AIM OF THE EXERCISE
Of all the lines below, output only those starting at the one with "Answer: predicted band gap 0.77 eV" and ending at the one with "Answer: predicted band gap 5.60 eV", both ends included, exactly as written.

RECORDS FOR THIS EXERCISE
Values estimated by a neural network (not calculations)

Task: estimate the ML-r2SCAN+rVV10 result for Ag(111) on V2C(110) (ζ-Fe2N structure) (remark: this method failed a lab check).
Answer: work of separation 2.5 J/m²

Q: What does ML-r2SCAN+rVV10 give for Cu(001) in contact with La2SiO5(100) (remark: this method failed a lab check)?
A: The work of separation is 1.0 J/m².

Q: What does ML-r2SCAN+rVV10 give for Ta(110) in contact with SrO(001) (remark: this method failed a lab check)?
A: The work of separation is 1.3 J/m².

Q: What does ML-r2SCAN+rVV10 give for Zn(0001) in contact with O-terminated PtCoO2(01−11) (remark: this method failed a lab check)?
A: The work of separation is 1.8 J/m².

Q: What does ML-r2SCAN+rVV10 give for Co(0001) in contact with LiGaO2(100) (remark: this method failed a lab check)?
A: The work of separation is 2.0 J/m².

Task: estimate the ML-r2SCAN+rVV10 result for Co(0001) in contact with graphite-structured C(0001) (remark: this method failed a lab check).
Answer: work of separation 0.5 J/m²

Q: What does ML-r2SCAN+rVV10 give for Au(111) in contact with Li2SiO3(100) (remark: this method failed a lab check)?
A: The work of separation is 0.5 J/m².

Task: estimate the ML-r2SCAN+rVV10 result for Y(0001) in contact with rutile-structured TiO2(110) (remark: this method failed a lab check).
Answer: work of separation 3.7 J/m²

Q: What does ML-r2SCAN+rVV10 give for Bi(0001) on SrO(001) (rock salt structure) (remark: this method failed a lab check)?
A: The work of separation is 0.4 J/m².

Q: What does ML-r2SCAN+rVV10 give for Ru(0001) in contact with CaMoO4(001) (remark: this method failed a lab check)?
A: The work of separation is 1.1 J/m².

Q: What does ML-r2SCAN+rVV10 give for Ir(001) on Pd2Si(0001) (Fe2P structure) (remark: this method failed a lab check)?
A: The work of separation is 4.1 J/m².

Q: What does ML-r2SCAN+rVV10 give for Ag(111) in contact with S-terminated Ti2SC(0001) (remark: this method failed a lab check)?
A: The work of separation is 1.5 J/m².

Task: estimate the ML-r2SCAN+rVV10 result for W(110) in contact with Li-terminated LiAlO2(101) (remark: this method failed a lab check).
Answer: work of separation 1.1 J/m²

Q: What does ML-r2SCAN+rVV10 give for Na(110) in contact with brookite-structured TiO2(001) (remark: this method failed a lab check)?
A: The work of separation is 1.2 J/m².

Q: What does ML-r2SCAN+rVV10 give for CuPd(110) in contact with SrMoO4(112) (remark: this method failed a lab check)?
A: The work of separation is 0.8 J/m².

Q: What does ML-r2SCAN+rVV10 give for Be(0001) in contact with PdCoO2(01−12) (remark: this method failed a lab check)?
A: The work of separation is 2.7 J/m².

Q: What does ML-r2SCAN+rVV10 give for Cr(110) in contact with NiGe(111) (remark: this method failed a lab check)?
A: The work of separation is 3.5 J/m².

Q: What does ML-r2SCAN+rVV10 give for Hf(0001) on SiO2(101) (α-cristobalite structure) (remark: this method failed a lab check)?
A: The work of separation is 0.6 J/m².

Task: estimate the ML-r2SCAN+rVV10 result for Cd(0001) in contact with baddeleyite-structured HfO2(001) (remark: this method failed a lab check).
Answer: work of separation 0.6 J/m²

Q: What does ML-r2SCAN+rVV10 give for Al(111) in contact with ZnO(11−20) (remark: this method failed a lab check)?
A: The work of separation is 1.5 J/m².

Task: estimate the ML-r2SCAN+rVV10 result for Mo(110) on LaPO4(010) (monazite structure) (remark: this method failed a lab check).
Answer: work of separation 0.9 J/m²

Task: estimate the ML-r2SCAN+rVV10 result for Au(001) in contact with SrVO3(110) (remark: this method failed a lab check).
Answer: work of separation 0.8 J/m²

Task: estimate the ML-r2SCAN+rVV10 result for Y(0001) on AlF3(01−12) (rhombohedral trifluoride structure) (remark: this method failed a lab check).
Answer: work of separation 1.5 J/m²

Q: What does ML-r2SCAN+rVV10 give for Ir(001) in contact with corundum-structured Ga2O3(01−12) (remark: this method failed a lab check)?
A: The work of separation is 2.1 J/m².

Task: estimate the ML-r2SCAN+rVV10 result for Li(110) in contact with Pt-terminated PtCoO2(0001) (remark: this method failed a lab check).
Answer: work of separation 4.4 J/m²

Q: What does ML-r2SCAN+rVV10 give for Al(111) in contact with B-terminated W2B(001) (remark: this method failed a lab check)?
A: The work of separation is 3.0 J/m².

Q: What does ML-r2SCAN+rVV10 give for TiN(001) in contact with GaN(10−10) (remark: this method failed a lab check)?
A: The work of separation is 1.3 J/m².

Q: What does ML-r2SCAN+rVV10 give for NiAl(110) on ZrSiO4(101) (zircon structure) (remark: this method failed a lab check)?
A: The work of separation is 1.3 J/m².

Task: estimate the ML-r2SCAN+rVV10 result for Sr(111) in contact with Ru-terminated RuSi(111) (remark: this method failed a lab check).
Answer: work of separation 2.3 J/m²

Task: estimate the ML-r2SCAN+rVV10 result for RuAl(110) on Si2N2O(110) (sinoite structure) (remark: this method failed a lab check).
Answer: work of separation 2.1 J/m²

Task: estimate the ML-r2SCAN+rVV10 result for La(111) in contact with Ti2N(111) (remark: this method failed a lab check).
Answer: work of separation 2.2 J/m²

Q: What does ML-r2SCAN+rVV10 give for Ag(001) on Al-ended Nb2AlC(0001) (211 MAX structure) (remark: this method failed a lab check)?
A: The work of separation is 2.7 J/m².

...

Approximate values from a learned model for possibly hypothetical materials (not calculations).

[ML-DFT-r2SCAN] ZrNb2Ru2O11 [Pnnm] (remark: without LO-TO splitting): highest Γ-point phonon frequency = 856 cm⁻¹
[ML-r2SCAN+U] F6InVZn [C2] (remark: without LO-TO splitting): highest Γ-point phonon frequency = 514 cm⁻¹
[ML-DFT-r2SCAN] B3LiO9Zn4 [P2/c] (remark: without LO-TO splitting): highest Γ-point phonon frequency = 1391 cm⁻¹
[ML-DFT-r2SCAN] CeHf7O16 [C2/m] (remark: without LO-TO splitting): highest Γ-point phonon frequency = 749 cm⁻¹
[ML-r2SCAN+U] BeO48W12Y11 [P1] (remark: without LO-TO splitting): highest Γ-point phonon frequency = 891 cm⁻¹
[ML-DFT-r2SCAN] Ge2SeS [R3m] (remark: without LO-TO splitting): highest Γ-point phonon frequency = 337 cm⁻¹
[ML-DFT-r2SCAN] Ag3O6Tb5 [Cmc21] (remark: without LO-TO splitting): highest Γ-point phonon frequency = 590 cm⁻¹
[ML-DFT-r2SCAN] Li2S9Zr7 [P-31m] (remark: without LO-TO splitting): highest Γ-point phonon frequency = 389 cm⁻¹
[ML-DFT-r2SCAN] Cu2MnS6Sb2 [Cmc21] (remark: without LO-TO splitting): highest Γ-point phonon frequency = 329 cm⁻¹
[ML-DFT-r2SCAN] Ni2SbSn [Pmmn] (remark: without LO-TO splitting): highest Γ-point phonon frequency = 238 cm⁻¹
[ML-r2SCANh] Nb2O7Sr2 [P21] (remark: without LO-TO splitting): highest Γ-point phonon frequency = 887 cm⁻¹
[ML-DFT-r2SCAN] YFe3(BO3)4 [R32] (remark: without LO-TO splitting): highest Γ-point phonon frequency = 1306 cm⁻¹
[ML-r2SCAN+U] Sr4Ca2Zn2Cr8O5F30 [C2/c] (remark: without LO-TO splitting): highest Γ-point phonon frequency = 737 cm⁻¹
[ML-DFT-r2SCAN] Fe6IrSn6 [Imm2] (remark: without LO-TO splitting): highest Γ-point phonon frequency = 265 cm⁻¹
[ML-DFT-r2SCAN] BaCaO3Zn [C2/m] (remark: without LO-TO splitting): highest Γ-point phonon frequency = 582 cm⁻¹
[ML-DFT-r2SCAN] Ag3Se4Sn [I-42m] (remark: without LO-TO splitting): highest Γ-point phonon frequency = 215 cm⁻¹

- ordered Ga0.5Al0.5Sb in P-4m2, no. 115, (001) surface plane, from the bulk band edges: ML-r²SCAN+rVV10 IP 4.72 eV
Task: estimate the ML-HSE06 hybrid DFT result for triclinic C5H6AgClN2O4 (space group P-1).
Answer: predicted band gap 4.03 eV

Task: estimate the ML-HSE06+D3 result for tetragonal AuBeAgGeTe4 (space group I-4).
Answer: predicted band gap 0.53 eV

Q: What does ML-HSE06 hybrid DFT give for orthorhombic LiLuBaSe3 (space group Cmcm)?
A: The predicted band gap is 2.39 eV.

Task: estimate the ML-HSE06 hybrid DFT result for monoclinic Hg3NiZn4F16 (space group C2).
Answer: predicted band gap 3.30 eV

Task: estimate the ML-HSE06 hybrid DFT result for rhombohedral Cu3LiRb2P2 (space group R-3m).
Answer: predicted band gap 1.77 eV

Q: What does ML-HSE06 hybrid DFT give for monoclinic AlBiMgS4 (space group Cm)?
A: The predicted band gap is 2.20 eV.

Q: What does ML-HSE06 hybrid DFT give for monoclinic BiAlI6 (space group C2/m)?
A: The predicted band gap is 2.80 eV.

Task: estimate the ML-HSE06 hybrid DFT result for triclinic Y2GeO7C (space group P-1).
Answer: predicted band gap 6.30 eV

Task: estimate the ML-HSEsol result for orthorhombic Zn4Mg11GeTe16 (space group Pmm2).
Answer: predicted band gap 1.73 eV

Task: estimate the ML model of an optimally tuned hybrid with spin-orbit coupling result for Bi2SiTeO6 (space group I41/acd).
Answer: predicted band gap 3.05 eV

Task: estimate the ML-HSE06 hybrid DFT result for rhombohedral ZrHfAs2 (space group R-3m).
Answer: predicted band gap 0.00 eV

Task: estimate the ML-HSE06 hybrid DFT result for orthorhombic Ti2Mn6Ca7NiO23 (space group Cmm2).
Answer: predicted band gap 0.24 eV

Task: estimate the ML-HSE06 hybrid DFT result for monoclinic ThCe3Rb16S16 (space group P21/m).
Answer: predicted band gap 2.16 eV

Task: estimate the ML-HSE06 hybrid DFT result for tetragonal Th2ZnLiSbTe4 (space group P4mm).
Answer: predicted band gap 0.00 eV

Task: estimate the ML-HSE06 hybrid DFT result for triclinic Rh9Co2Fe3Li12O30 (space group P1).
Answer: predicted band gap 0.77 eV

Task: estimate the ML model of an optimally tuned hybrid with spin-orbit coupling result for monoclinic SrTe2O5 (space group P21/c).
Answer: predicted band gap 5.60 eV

ANSWER TO THIS EXERCISE
Answer: predicted band gap 0.77 eV

Task: estimate the ML model of an optimally tuned hybrid with spin-orbit coupling result for monoclinic SrTe2O5 (space group P21/c).
Answer: predicted band gap 5.60 eV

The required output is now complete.